→ What the task asks:
Only those lines in the data below from the line containing "At the rev-vdW-DF2" through the line containing "At the HSE06+D3", both included, should be restated word for word.

(Dataset entries)
*** Block opens ***

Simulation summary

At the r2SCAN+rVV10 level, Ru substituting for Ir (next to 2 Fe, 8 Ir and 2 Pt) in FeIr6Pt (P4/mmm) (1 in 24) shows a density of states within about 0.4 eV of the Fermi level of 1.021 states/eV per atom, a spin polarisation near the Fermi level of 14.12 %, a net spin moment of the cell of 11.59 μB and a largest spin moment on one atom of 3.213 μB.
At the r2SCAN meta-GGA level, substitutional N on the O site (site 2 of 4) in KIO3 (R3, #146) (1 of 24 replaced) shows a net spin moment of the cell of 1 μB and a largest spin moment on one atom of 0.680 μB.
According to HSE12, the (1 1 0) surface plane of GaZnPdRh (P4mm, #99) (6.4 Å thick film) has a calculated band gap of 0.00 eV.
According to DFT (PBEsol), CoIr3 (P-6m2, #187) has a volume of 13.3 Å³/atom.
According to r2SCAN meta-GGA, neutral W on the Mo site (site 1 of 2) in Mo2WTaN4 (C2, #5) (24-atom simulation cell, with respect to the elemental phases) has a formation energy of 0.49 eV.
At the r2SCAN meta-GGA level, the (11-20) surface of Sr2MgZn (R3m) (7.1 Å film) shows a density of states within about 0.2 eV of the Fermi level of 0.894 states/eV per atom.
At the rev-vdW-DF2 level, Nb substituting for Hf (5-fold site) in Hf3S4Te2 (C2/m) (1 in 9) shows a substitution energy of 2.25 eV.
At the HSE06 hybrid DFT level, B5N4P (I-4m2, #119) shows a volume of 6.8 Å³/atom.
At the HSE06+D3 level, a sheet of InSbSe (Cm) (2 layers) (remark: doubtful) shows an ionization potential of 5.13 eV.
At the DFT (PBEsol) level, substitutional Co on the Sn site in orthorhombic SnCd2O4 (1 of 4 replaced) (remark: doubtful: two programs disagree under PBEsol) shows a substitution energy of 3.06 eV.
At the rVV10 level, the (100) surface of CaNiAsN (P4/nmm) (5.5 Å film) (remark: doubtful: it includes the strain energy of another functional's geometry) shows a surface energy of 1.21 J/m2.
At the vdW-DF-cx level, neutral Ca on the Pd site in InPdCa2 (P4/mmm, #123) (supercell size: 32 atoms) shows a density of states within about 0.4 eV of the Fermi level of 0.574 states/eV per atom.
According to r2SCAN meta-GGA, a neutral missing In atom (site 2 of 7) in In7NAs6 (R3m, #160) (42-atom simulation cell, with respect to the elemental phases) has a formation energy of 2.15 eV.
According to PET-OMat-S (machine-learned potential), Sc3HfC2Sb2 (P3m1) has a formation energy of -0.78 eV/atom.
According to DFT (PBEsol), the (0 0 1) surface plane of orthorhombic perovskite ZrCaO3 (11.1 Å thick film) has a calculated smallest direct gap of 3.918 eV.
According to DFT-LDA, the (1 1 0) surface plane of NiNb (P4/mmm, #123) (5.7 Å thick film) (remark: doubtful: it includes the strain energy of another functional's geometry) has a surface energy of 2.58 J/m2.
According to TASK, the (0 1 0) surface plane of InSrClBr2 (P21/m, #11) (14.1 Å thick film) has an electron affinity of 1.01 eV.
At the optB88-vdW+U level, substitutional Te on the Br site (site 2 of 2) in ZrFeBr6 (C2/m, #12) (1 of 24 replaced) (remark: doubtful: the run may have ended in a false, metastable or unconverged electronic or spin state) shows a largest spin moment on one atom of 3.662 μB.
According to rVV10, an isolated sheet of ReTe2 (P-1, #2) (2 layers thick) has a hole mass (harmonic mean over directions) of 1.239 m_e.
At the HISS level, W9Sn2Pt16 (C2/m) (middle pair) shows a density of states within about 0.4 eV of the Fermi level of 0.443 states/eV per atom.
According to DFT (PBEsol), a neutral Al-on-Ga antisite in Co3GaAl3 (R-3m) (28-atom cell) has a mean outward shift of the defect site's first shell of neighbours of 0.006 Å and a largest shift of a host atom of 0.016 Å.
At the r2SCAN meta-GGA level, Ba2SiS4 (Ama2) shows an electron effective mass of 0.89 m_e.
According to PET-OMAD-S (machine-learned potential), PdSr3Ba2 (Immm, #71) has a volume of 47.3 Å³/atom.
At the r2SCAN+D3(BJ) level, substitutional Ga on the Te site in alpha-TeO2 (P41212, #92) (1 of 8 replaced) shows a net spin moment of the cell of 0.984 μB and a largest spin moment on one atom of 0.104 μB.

*** Block closes ***

→ Solution to the problem:
At the rev-vdW-DF2 level, Nb substituting for Hf (5-fold site) in Hf3S4Te2 (C2/m) (1 in 9) shows a substitution energy of 2.25 eV.
At the HSE06 hybrid DFT level, B5N4P (I-4m2, #119) shows a volume of 6.8 Å³/atom.
At the HSE06+D3 level, a sheet of InSbSe (Cm) (2 layers) (remark: doubtful) shows an ionization potential of 5.13 eV.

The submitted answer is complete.